Your task
Each line of the data must be copied exactly.

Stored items

Output of a DFT surrogate for known or invented materials (not first-principles results):

Hf2NbCuNi10Pt (space group R3m)
functional: ML-r²SCAN
remark: probably metallic, and in good metals electrons carry most of the heat
theoretical minimum κ_L: 1.19 W m-1 K-1

C2HCuN4O2 (space group P212121)
functional: ML-r2SCAN+rVV10
theoretical minimum κ_L: 0.98 W m-1 K-1

CaVCoP2 (space group P-1)
functional: ML-r²SCAN
remark: probably metallic, and in good metals electrons carry most of the heat
theoretical minimum κ_L: 1.02 W m-1 K-1

BeGaCr4O8 (space group F-43m)
functional: ML-r²SCAN
theoretical minimum κ_L: 2.06 W m-1 K-1

Y4Nb8Al3Zn2C5 (space group P4/mmm)
functional: ML-r²SCAN
remark: probably metallic, and in good metals electrons carry most of the heat
theoretical minimum κ_L: 1.18 W m-1 K-1

Sn2ZnC (space group Cmcm)
functional: ML-r²SCAN
remark: probably metallic, and in good metals electrons carry most of the heat
theoretical minimum κ_L: 0.619 W m-1 K-1

ordered Ca8Hf0.5Zr0.5MgNb (space group Pmc21)
functional: ML-r²SCAN
remark: probably metallic, and in good metals electrons carry most of the heat
theoretical minimum κ_L: 0.466 W m-1 K-1

NbAg2 (space group Fd-3m)
functional: ML-r²SCAN
remark: probably metallic, and in good metals electrons carry most of the heat
theoretical minimum κ_L: 0.767 W m-1 K-1

ORh2 (space group I4/mmm)
functional: ML-r²SCAN
remark: probably metallic, and in good metals electrons carry most of the heat
theoretical minimum κ_L: 1.16 W m-1 K-1

Sc5MnSi2Pd4 (space group Imm2)
functional: ML-r²SCAN
remark: probably metallic, and in good metals electrons carry most of the heat
theoretical minimum κ_L: 0.91 W m-1 K-1

YSn3Pd3Rh (space group Pm)
functional: ML-r²SCAN
remark: probably metallic, and in good metals electrons carry most of the heat
theoretical minimum κ_L: 0.621 W m-1 K-1

Ag2Sc2AsO6 (space group C2/m)
functional: ML-r²SCAN
theoretical minimum κ_L: 0.96 W m-1 K-1

Li2MgAs2 (space group Cm)
functional: ML-r2SCAN+rVV10
theoretical minimum κ_L: 0.824 W m-1 K-1

Sr2Si2Bi2S9 (space group P21/c)
functional: ML-r2SCAN+rVV10
theoretical minimum κ_L: 0.539 W m-1 K-1

Sr2Rh3Ge2 (space group Pmma)
functional: ML-r²SCAN
remark: probably metallic, and in good metals electrons carry most of the heat
theoretical minimum κ_L: 0.654 W m-1 K-1

HfY3Au2 (space group Fmm2)
functional: ML-r²SCAN
remark: probably metallic, and in good metals electrons carry most of the heat
theoretical minimum κ_L: 0.465 W m-1 K-1

Nb5Pt2 (space group I4/mmm)
functional: ML-r²SCAN
remark: probably metallic, and in good metals electrons carry most of the heat
theoretical minimum κ_L: 0.771 W m-1 K-1

CsBH4 (space group P42/nmc)
functional: ML-r²SCAN
theoretical minimum κ_L: 0.552 W m-1 K-1

MnIn2Zn (space group Fm-3m)
functional: ML-r²SCAN
remark: probably metallic, and in good metals electrons carry most of the heat
theoretical minimum κ_L: 0.548 W m-1 K-1

Ta3Sr3B4 (space group I422)
functional: ML-r²SCAN
remark: probably metallic, and in good metals electrons carry most of the heat
theoretical minimum κ_L: 0.674 W m-1 K-1

ThPdSn (space group P-62m)
functional: ML-r²SCAN
remark: probably metallic, and in good metals electrons carry most of the heat
theoretical minimum κ_L: 0.547 W m-1 K-1

Hf3Zr2Fe5Ge3C2 (space group Pm)
functional: ML-r²SCAN
remark: probably metallic, and in good metals electrons carry most of the heat
theoretical minimum κ_L: 1.08 W m-1 K-1

LaZn2Ga3 (space group P4/mmm)
functional: ML-r²SCAN
remark: probably metallic, and in good metals electrons carry most of the heat
theoretical minimum κ_L: 0.698 W m-1 K-1

ZnTe9Pt2Au3 (space group Cmmm)
functional: ML-r²SCAN
remark: probably metallic, and in good metals electrons carry most of the heat
theoretical minimum κ_L: 0.377 W m-1 K-1

InSe3 (space group Cmcm)
functional: ML-r2SCAN+rVV10
remark: probably metallic, and in good metals electrons carry most of the heat
theoretical minimum κ_L: 0.399 W m-1 K-1

TiRh3N (space group Pm-3m)
functional: ML-r²SCAN
remark: probably metallic, and in good metals electrons carry most of the heat
theoretical minimum κ_L: 1.33 W m-1 K-1

Y3AsTe2 (space group P-3m1)
functional: ML-r2SCAN+rVV10
remark: probably metallic, and in good metals electrons carry most of the heat
theoretical minimum κ_L: 0.592 W m-1 K-1

V2Pt9Ag (space group Pbam)
functional: ML-r²SCAN
remark: probably metallic, and in good metals electrons carry most of the heat
theoretical minimum κ_L: 0.813 W m-1 K-1

Ge10Ga3Sb3 (space group P-62m)
functional: ML-r²SCAN
remark: probably metallic, and in good metals electrons carry most of the heat
theoretical minimum κ_L: 0.661 W m-1 K-1

V6Mo (space group C2/m)
functional: ML-r²SCAN
remark: probably metallic, and in good metals electrons carry most of the heat
theoretical minimum κ_L: 1.07 W m-1 K-1

PmP2O4 (space group I41/amd)
functional: ML-r2SCAN+U
theoretical minimum κ_L: 0.96 W m-1 K-1

Ba2Ca6NbSb3 (space group R-3)
functional: ML-r²SCAN
theoretical minimum κ_L: 0.404 W m-1 K-1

Completed task
Output of a DFT surrogate for known or invented materials (not first-principles results):

Hf2NbCuNi10Pt (space group R3m)
functional: ML-r²SCAN
remark: probably metallic, and in good metals electrons carry most of the heat
theoretical minimum κ_L: 1.19 W m-1 K-1

C2HCuN4O2 (space group P212121)
functional: ML-r2SCAN+rVV10
theoretical minimum κ_L: 0.98 W m-1 K-1

CaVCoP2 (space group P-1)
functional: ML-r²SCAN
remark: probably metallic, and in good metals electrons carry most of the heat
theoretical minimum κ_L: 1.02 W m-1 K-1

BeGaCr4O8 (space group F-43m)
functional: ML-r²SCAN
theoretical minimum κ_L: 2.06 W m-1 K-1

Y4Nb8Al3Zn2C5 (space group P4/mmm)
functional: ML-r²SCAN
remark: probably metallic, and in good metals electrons carry most of the heat
theoretical minimum κ_L: 1.18 W m-1 K-1

Sn2ZnC (space group Cmcm)
functional: ML-r²SCAN
remark: probably metallic, and in good metals electrons carry most of the heat
theoretical minimum κ_L: 0.619 W m-1 K-1

ordered Ca8Hf0.5Zr0.5MgNb (space group Pmc21)
functional: ML-r²SCAN
remark: probably metallic, and in good metals electrons carry most of the heat
theoretical minimum κ_L: 0.466 W m-1 K-1

NbAg2 (space group Fd-3m)
functional: ML-r²SCAN
remark: probably metallic, and in good metals electrons carry most of the heat
theoretical minimum κ_L: 0.767 W m-1 K-1

ORh2 (space group I4/mmm)
functional: ML-r²SCAN
remark: probably metallic, and in good metals electrons carry most of the heat
theoretical minimum κ_L: 1.16 W m-1 K-1

Sc5MnSi2Pd4 (space group Imm2)
functional: ML-r²SCAN
remark: probably metallic, and in good metals electrons carry most of the heat
theoretical minimum κ_L: 0.91 W m-1 K-1

YSn3Pd3Rh (space group Pm)
functional: ML-r²SCAN
remark: probably metallic, and in good metals electrons carry most of the heat
theoretical minimum κ_L: 0.621 W m-1 K-1

Ag2Sc2AsO6 (space group C2/m)
functional: ML-r²SCAN
theoretical minimum κ_L: 0.96 W m-1 K-1

Li2MgAs2 (space group Cm)
functional: ML-r2SCAN+rVV10
theoretical minimum κ_L: 0.824 W m-1 K-1

Sr2Si2Bi2S9 (space group P21/c)
functional: ML-r2SCAN+rVV10
theoretical minimum κ_L: 0.539 W m-1 K-1

Sr2Rh3Ge2 (space group Pmma)
functional: ML-r²SCAN
remark: probably metallic, and in good metals electrons carry most of the heat
theoretical minimum κ_L: 0.654 W m-1 K-1

HfY3Au2 (space group Fmm2)
functional: ML-r²SCAN
remark: probably metallic, and in good metals electrons carry most of the heat
theoretical minimum κ_L: 0.465 W m-1 K-1

Nb5Pt2 (space group I4/mmm)
functional: ML-r²SCAN
remark: probably metallic, and in good metals electrons carry most of the heat
theoretical minimum κ_L: 0.771 W m-1 K-1

CsBH4 (space group P42/nmc)
functional: ML-r²SCAN
theoretical minimum κ_L: 0.552 W m-1 K-1

MnIn2Zn (space group Fm-3m)
functional: ML-r²SCAN
remark: probably metallic, and in good metals electrons carry most of the heat
theoretical minimum κ_L: 0.548 W m-1 K-1

Ta3Sr3B4 (space group I422)
functional: ML-r²SCAN
remark: probably metallic, and in good metals electrons carry most of the heat
theoretical minimum κ_L: 0.674 W m-1 K-1

ThPdSn (space group P-62m)
functional: ML-r²SCAN
remark: probably metallic, and in good metals electrons carry most of the heat
theoretical minimum κ_L: 0.547 W m-1 K-1

Hf3Zr2Fe5Ge3C2 (space group Pm)
functional: ML-r²SCAN
remark: probably metallic, and in good metals electrons carry most of the heat
theoretical minimum κ_L: 1.08 W m-1 K-1

LaZn2Ga3 (space group P4/mmm)
functional: ML-r²SCAN
remark: probably metallic, and in good metals electrons carry most of the heat
theoretical minimum κ_L: 0.698 W m-1 K-1

ZnTe9Pt2Au3 (space group Cmmm)
functional: ML-r²SCAN
remark: probably metallic, and in good metals electrons carry most of the heat
theoretical minimum κ_L: 0.377 W m-1 K-1

InSe3 (space group Cmcm)
functional: ML-r2SCAN+rVV10
remark: probably metallic, and in good metals electrons carry most of the heat
theoretical minimum κ_L: 0.399 W m-1 K-1

TiRh3N (space group Pm-3m)
functional: ML-r²SCAN
remark: probably metallic, and in good metals electrons carry most of the heat
theoretical minimum κ_L: 1.33 W m-1 K-1

Y3AsTe2 (space group P-3m1)
functional: ML-r2SCAN+rVV10
remark: probably metallic, and in good metals electrons carry most of the heat
theoretical minimum κ_L: 0.592 W m-1 K-1

V2Pt9Ag (space group Pbam)
functional: ML-r²SCAN
remark: probably metallic, and in good metals electrons carry most of the heat
theoretical minimum κ_L: 0.813 W m-1 K-1

Ge10Ga3Sb3 (space group P-62m)
functional: ML-r²SCAN
remark: probably metallic, and in good metals electrons carry most of the heat
theoretical minimum κ_L: 0.661 W m-1 K-1

V6Mo (space group C2/m)
functional: ML-r²SCAN
remark: probably metallic, and in good metals electrons carry most of the heat
theoretical minimum κ_L: 1.07 W m-1 K-1

PmP2O4 (space group I41/amd)
functional: ML-r2SCAN+U
theoretical minimum κ_L: 0.96 W m-1 K-1

Ba2Ca6NbSb3 (space group R-3)
functional: ML-r²SCAN
theoretical minimum κ_L: 0.404 W m-1 K-1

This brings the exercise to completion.